### WHAT TO WORK ON
In the entries below, find the line with "Calculations on orthorhombic Cu-Al" and the line with "With DFT (r2SCAN), we obtain for hexagonal Co-Sn". Return those two lines and all lines between them, exactly.

Records drawn from a dataset

Computed values

With DFT (r2SCAN), we obtain for monoclinic Sr-Mg-Pd compound Sr2Mg3Pd2 [C2/m, No. 12] a spectral extent of optical hyperbolicity of 0.00 eV and a mean imaginary dielectric constant ε₂ due to interband transitions at wavelengths of 800 to 2500 nm of 37.

With DFT (r2SCAN), we obtain for hexagonal Sc-Co-Pt compound Sc2Co3Pt [P6_3/mmc, No. 194] a spectral extent of optical hyperbolicity of 0.00 eV and a mean imaginary dielectric constant ε₂ due to interband transitions at wavelengths of 800 to 2500 nm of 45.

With DFT (r2SCAN), we obtain for BaPd6Sn4 [P-6m2] a spectral extent of optical hyperbolicity of 0.00 eV and a mean imaginary dielectric constant ε₂ due to interband transitions at wavelengths of 800 to 2500 nm of 42.

Calculations on monoclinic Au4 Sb2 Te3 [C2/m, No. 12] with r²SCAN+rVV10 yield a spectral extent of optical hyperbolicity of 0.00 eV and a mean imaginary dielectric constant ε₂ due to interband transitions at wavelengths of 800 to 2500 nm of 86.

With DFT (r2SCAN), we obtain for monoclinic Ti-Ta compound TiTa5 [P2_1/m, No. 11] a spectral extent of optical hyperbolicity of 0.00 eV and a mean imaginary dielectric constant ε₂ due to interband transitions at wavelengths of 800 to 2500 nm of 32.

With DFT (r2SCAN), we obtain for Ta2Nb3W2 [C2/m] a spectral extent of optical hyperbolicity of 0.00 eV and a mean imaginary dielectric constant ε₂ due to interband transitions at wavelengths of 800 to 2500 nm of 36.

With DFT (r2SCAN), we obtain for tetragonal Mg-Nb-Zn compound MgNbZn6 [P4/mmm, No. 123] a spectral extent of optical hyperbolicity of 0.00 eV and a mean imaginary dielectric constant ε₂ due to interband transitions at wavelengths of 800 to 2500 nm of 39.

With DFT (r2SCAN), we obtain for monoclinic Y-Cu-Ga compound Y2Cu7Ga3 [P2/m, No. 10] a spectral extent of optical hyperbolicity of 0.00 eV and a mean imaginary dielectric constant ε₂ due to interband transitions at wavelengths of 800 to 2500 nm of 36.

Calculations on tetragonal Rh-Au-In compound Rh4AuIn5 [P4/mmm, No. 123] with DFT (r2SCAN) yield a spectral extent of optical hyperbolicity of 0.00 eV and a mean imaginary dielectric constant ε₂ due to interband transitions at wavelengths of 800 to 2500 nm of 28.

Calculations on orthorhombic Cu-Al compound CuAl [P2_12_12_1, No. 19] with DFT (r2SCAN) yield a spectral extent of optical hyperbolicity of 0.00 eV and a mean imaginary dielectric constant ε₂ due to interband transitions at wavelengths of 800 to 2500 nm of 74.

Calculations on orthorhombic barium gold aluminum silicide Ba2Au6AlSi [Immm, No. 71] with DFT (r2SCAN) yield a spectral extent of optical hyperbolicity of 0.00 eV and a mean imaginary dielectric constant ε₂ due to interband transitions at wavelengths of 800 to 2500 nm of 30.

With r²SCAN+rVV10, we obtain for monoclinic iridium telluride IrTe5 [C2/m, No. 12] a spectral extent of optical hyperbolicity of 0.00 eV and a mean imaginary dielectric constant ε₂ due to interband transitions at wavelengths of 800 to 2500 nm of 43.

With DFT (r2SCAN), we obtain for hexagonal Co-Sn compound CoSn8 [P-62m, No. 189] a spectral extent of optical hyperbolicity of 0.00 eV and a mean imaginary dielectric constant ε₂ due to interband transitions at wavelengths of 800 to 2500 nm of 75.

With DFT (r2SCAN), we obtain for tetragonal strontium gold silicide SrAu2Si2 [P4/nmm, No. 129] a spectral extent of optical hyperbolicity of 0.00 eV and a mean imaginary dielectric constant ε₂ due to interband transitions at wavelengths of 800 to 2500 nm of 25.

With r²SCAN+rVV10, we obtain for orthorhombic Sr-Pd-Bi compound Sr2Pd2Bi3 [Cmcm, No. 63] a spectral extent of optical hyperbolicity of 0.00 eV and a mean imaginary dielectric constant ε₂ due to interband transitions at wavelengths of 800 to 2500 nm of 34.

Calculations on orthorhombic Rh-Pd-In compound RhPd5In6 [Cmmm, No. 65] with DFT (r2SCAN) yield a spectral extent of optical hyperbolicity of 0.00 eV and a mean imaginary dielectric constant ε₂ due to interband transitions at wavelengths of 800 to 2500 nm of 11.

| compound | system | functional | remark | result |
|---|---|---|---|---|
| N(CH3)2 ligand loss from Al(N(CH3)2)(CH3)2* to give Al(CH3)2* and N(CH3)2* on aluminum-terminated γ-TiAl(110) | - | rev-vdW-DF2 | this method puts whole depositions too far uphill | ΔE_rxn (species adsorbed separately) 0.38 eV |
| a-HfO2 with a surface OH coverage of 6.7 per nm² | reaction O-H* + Hf(MeCp)2Me(OMe) → O-Hf(MeCp)2Me* + MeOH (Hf(MeCp)2Me(OMe) = methoxo(methyl)bis(methylcyclopentadienyl)hafnium) at a full inhibitor layer of butanethiol (bound by BuSH + OH* → C4H9S* + H2O; 3.3 per nm²), 1.19 nm² cell | r²SCAN+rVV10 | not checked against measurements; a surface atom is drawn up, over an unknown barrier; one patch of a glass that a learned potential made | energy of the adsorbed products relative to the separated reactants 0.62 eV |
| elementary step cyclo[C(CHCH3)CHCHCHCH]* → cyclo[C(CHCH3)CCHCHCH]* + H* on the Ni/Si-terminated NiSi(111) surface | - | optB88-vdW//rev-vdW-DF2 | not checked against measurements | ΔE_rxn (species adsorbed separately) -0.24 eV |
| SiF3CH3* → SiF2CH3* + F* on the Si-terminated tetragonal WSi2(112) surface | - | r²SCAN+rVV10//rev-vdW-DF2 | not checked against measurements | ΔE_rxn (species adsorbed separately) -0.93 eV |
| the reaction CH2OH* → HCHO* + H* on Al-terminated RuAl(100) | - | optB88-vdW//rev-vdW-DF2 | not checked against measurements | ΔE_rxn (species adsorbed separately) -0.41 eV |
| amorphous SiO2 with 4.1 OH per nm² | reaction O-H* + Ru(dmpd)2 → O-Ru(dmpd)* + Hdmpd (Ru(dmpd)2 = bis(2,4-dimethylpentadienyl)ruthenium) at a full inhibitor layer of bis(dimethylamino)dimethylsilane (bound by SiMe2(NMe2)2 + H* → SiC4H12N* + C2H7N; 2.1 per nm²), 1.45 nm² cell | rev-vdW-DF2//r²SCAN+rVV10 | not checked against measurements; one patch of a glass that a learned potential made; the slab has a lower form | energy of the adsorbed products relative to the separated reactants 0.85 eV |
| loss of one H atom from adsorbed CH3NH2 to the surface, forming CH2NH2* and H*, on Si-terminated TaSi2(10-12) | - | r²SCAN+rVV10//rev-vdW-DF2 | not checked against measurements | ΔE_rxn (species adsorbed separately) -0.42 eV |
| loss of one H atom from adsorbed SiHN(CH3)2 to the surface, forming SiN(CH3)2* and H*, on Si-terminated Mo5Si3(110) | - | rev-vdW-DF2 | not checked against measurements | ΔE_rxn (species adsorbed separately) -0.37 eV |
| CH2CO(ads) → CH2C(ads) + O(ads) on Si-terminated IrSi(011) (axes b < a < c) | - | r²SCAN+rVV10//rev-vdW-DF2 | not checked against measurements | ΔE_rxn (species adsorbed separately) 1.06 eV |
| *CF2O → *CF2 + *O over Ir(211) | - | optB88-vdW//rev-vdW-DF2 | not checked against measurements | ΔE_rxn (species adsorbed separately) -0.55 eV |
| the reaction MoN* → Mo* + N* on Mo(111) | - | RPBE//rev-vdW-DF2 | this method puts whole depositions too far uphill | ΔE_rxn (species adsorbed separately) -0.19 eV |
| the reaction Co(PF3)* → Co* + PF3* on Co(0001) | - | r²SCAN+rVV10//rev-vdW-DF2 | this method puts whole depositions too far uphill; a bond is so stretched that an adsorbate may be little more than its pieces; a ligand is bound by another atom than usual | ΔE_rxn (species adsorbed separately) -0.09 eV |
| clean W(110) surface | reaction [S]* + HfCp2Me2 → Me* + [S]Hf(C5H5)2Me* (HfCp2Me2 = bis(cyclopentadienyl)dimethylhafnium) at a full inhibitor layer of butanethiol (bound by BuSH → C4H9* + S* + ½ H2; 2.7 per nm²), 1.48 nm² cell | r²SCAN+rVV10 | not checked against measurements; the separated products may be too high | reaction energy including product desorption, relative to the separated reactants 3.70 eV |
| the reaction PtCl2(CO)* → PtCl2* + CO* on Si-terminated PtSi(011) (axes b < a < c) | - | r²SCAN+rVV10//rev-vdW-DF2 | this method puts whole depositions too far uphill | ΔE_rxn (species adsorbed separately) 0.37 eV |
| *CH3NHCH2CH2 → *CH3NHCH2CH + *H over Ni(111) | - | optB88-vdW//rev-vdW-DF2 | not checked against measurements | ΔE_rxn (species adsorbed separately) -0.03 eV |
| dissociation of Ta(N(CH3)2)* into Ta* and N(CH3)2* on Al-terminated Al3Ta(110) | - | r²SCAN+rVV10//rev-vdW-DF2 | this method puts whole depositions too far uphill | ΔE_rxn (species adsorbed separately) 0.59 eV |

### WRITTEN SOLUTION
Calculations on orthorhombic Cu-Al compound CuAl [P2_12_12_1, No. 19] with DFT (r2SCAN) yield a spectral extent of optical hyperbolicity of 0.00 eV and a mean imaginary dielectric constant ε₂ due to interband transitions at wavelengths of 800 to 2500 nm of 74.

Calculations on orthorhombic barium gold aluminum silicide Ba2Au6AlSi [Immm, No. 71] with DFT (r2SCAN) yield a spectral extent of optical hyperbolicity of 0.00 eV and a mean imaginary dielectric constant ε₂ due to interband transitions at wavelengths of 800 to 2500 nm of 30.

With r²SCAN+rVV10, we obtain for monoclinic iridium telluride IrTe5 [C2/m, No. 12] a spectral extent of optical hyperbolicity of 0.00 eV and a mean imaginary dielectric constant ε₂ due to interband transitions at wavelengths of 800 to 2500 nm of 43.

With DFT (r2SCAN), we obtain for hexagonal Co-Sn compound CoSn8 [P-62m, No. 189] a spectral extent of optical hyperbolicity of 0.00 eV and a mean imaginary dielectric constant ε₂ due to interband transitions at wavelengths of 800 to 2500 nm of 75.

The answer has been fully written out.